◆ **What you need to do**
Your answer should be the lines below from the one holding "F 4.038 0.8 26.65" through the one holding "Zn 5.219 5.175 42.715", copied exactly and with nothing else.

Data items:
↓↓↓
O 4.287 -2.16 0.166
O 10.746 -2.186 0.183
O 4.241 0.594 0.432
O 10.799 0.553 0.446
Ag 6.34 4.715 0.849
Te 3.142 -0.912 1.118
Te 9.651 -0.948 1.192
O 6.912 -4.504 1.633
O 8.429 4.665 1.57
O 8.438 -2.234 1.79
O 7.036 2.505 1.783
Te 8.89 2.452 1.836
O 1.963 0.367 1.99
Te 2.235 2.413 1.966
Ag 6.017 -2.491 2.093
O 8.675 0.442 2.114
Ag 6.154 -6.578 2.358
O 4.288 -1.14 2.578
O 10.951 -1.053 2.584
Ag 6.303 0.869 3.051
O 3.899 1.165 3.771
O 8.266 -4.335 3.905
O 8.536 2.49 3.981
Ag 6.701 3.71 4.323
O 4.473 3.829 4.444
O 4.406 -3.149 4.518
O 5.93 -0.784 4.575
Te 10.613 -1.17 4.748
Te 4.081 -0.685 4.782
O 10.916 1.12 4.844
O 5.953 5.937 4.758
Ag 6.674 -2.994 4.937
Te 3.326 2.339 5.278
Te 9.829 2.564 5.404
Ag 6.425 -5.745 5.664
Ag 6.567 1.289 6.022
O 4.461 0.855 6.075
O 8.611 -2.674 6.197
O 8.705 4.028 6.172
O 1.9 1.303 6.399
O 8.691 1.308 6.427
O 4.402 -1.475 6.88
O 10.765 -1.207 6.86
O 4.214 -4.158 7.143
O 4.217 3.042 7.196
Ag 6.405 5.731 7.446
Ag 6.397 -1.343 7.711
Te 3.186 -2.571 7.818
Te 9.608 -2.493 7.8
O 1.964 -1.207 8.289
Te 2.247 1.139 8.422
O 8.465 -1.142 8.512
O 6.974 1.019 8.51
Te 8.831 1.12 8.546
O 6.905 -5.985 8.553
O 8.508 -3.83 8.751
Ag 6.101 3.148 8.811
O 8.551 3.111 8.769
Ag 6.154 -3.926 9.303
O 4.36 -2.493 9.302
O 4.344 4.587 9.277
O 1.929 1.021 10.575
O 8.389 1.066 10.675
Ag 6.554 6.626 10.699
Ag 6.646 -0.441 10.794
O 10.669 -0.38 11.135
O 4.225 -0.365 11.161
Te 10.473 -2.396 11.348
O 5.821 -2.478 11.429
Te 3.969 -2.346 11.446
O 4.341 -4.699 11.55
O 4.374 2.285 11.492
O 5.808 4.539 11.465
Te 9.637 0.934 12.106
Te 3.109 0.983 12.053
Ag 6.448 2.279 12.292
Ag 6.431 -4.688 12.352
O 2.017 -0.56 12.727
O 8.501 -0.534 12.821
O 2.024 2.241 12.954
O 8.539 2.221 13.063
↑↑↑
↓↓↓
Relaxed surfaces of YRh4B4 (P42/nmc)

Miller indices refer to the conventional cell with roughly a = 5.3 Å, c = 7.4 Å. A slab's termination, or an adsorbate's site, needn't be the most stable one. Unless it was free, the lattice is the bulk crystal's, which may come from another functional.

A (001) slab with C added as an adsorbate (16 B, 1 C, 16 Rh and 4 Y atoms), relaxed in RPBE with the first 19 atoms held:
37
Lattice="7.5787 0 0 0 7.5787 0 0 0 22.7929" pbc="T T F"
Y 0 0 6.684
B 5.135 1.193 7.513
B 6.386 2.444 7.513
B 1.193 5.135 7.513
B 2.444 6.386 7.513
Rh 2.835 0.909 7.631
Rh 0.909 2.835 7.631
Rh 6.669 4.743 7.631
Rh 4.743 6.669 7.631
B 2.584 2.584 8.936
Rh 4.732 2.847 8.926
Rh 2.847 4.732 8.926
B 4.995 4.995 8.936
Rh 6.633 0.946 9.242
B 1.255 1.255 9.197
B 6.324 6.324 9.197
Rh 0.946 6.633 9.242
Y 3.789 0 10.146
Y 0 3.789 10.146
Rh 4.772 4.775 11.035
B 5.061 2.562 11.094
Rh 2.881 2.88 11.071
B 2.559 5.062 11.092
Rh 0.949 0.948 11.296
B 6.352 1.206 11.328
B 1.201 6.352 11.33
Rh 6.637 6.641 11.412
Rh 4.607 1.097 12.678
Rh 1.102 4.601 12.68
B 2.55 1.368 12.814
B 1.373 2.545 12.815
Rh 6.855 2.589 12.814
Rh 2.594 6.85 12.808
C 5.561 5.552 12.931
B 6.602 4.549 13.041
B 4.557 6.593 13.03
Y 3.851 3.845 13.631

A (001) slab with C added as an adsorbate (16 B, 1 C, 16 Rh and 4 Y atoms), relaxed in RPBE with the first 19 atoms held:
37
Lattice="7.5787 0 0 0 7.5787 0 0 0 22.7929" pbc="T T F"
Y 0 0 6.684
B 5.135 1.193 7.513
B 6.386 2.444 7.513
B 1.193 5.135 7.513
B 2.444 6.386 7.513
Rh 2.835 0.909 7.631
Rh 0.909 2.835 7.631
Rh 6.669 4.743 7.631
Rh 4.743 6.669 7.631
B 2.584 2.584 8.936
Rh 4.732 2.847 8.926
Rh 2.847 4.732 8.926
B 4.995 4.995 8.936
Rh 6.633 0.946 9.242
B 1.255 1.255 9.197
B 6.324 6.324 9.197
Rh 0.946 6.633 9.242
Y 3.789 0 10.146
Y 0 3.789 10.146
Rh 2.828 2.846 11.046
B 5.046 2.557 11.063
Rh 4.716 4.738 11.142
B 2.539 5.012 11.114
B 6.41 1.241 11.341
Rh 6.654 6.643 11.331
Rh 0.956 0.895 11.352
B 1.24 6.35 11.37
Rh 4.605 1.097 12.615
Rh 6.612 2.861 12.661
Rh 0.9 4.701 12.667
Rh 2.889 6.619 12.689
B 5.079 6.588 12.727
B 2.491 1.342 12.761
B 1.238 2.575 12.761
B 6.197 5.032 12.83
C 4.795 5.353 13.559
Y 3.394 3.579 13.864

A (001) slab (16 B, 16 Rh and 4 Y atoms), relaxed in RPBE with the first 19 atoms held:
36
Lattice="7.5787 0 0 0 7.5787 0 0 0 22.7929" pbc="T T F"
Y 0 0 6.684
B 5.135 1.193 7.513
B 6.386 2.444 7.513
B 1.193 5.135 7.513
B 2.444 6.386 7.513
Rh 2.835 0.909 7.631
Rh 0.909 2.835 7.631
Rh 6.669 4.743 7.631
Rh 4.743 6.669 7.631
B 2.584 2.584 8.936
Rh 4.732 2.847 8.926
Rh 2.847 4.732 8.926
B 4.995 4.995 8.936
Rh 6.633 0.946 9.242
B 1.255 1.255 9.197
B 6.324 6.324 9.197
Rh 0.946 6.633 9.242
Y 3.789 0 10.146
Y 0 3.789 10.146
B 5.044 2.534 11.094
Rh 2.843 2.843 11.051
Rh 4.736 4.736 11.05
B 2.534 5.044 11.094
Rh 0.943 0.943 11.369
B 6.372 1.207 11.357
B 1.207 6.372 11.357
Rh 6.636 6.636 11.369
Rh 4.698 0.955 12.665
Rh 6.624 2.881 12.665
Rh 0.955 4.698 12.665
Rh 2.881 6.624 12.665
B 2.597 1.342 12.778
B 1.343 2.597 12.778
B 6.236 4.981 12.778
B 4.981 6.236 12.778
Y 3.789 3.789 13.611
↑↑↑
↓↓↓
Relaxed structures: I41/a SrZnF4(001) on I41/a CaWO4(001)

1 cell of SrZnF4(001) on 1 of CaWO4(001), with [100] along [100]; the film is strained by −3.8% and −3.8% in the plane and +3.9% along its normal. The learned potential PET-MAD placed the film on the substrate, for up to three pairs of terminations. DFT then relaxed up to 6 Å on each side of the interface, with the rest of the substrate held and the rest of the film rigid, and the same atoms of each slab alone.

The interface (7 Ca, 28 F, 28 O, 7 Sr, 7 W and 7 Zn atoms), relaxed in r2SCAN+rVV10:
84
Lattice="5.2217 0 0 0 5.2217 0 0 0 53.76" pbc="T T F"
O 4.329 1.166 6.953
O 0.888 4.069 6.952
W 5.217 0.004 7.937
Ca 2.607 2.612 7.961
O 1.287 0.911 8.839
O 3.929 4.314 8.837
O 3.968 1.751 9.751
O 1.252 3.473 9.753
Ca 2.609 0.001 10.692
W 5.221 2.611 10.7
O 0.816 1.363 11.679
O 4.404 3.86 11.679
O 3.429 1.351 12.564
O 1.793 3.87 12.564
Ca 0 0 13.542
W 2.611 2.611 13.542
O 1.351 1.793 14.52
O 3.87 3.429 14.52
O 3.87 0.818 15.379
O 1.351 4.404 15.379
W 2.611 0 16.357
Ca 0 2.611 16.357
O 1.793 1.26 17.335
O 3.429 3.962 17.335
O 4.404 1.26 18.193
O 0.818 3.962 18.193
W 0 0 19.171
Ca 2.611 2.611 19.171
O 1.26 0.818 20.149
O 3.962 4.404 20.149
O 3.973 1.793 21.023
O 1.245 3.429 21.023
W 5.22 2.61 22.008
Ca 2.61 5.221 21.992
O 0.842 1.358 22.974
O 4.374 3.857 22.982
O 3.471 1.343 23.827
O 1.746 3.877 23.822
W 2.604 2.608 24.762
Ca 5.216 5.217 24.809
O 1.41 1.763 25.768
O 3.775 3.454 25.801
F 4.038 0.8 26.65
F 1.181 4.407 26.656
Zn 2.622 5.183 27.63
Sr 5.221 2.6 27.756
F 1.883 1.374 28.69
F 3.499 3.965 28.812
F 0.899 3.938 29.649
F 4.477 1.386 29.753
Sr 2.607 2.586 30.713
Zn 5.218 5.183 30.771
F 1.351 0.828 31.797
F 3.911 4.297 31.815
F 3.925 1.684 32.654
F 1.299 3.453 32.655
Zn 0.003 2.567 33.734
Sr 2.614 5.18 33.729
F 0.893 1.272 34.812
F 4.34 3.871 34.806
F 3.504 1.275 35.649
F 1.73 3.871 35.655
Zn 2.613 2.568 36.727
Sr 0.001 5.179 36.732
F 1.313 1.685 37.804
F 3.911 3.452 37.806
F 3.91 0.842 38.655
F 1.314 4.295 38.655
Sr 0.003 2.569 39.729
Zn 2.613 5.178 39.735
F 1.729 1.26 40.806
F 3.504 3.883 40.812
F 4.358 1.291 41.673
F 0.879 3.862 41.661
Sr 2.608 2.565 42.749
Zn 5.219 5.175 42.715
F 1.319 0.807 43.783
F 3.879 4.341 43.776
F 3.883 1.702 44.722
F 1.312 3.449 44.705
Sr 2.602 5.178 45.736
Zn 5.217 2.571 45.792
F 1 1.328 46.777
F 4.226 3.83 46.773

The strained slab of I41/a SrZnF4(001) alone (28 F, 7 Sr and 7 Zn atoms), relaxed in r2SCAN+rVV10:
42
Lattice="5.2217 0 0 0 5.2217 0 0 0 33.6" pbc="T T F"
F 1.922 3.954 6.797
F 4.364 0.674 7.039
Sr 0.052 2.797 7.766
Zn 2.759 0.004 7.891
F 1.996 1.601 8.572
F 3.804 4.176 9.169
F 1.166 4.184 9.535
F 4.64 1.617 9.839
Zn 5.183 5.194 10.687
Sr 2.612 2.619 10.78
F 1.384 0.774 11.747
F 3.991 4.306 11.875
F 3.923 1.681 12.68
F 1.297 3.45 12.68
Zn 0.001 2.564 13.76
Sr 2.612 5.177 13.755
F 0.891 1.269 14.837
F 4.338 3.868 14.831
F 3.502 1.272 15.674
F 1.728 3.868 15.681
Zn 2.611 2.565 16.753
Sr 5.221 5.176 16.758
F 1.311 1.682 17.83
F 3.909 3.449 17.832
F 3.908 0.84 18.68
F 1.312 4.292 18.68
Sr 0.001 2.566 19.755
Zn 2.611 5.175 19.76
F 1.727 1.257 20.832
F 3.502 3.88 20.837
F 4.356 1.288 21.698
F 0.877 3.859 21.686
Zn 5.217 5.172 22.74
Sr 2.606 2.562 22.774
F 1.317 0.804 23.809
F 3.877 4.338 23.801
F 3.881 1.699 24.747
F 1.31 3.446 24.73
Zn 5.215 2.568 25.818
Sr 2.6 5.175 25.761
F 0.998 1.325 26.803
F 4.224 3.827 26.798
↑↑↑
◆ **Result for this task**
F 4.038 0.8 26.65
F 1.181 4.407 26.656
Zn 2.622 5.183 27.63
Sr 5.221 2.6 27.756
F 1.883 1.374 28.69
F 3.499 3.965 28.812
F 0.899 3.938 29.649
F 4.477 1.386 29.753
Sr 2.607 2.586 30.713
Zn 5.218 5.183 30.771
F 1.351 0.828 31.797
F 3.911 4.297 31.815
F 3.925 1.684 32.654
F 1.299 3.453 32.655
Zn 0.003 2.567 33.734
Sr 2.614 5.18 33.729
F 0.893 1.272 34.812
F 4.34 3.871 34.806
F 3.504 1.275 35.649
F 1.73 3.871 35.655
Zn 2.613 2.568 36.727
Sr 0.001 5.179 36.732
F 1.313 1.685 37.804
F 3.911 3.452 37.806
F 3.91 0.842 38.655
F 1.314 4.295 38.655
Sr 0.003 2.569 39.729
Zn 2.613 5.178 39.735
F 1.729 1.26 40.806
F 3.504 3.883 40.812
F 4.358 1.291 41.673
F 0.879 3.862 41.661
Sr 2.608 2.565 42.749
Zn 5.219 5.175 42.715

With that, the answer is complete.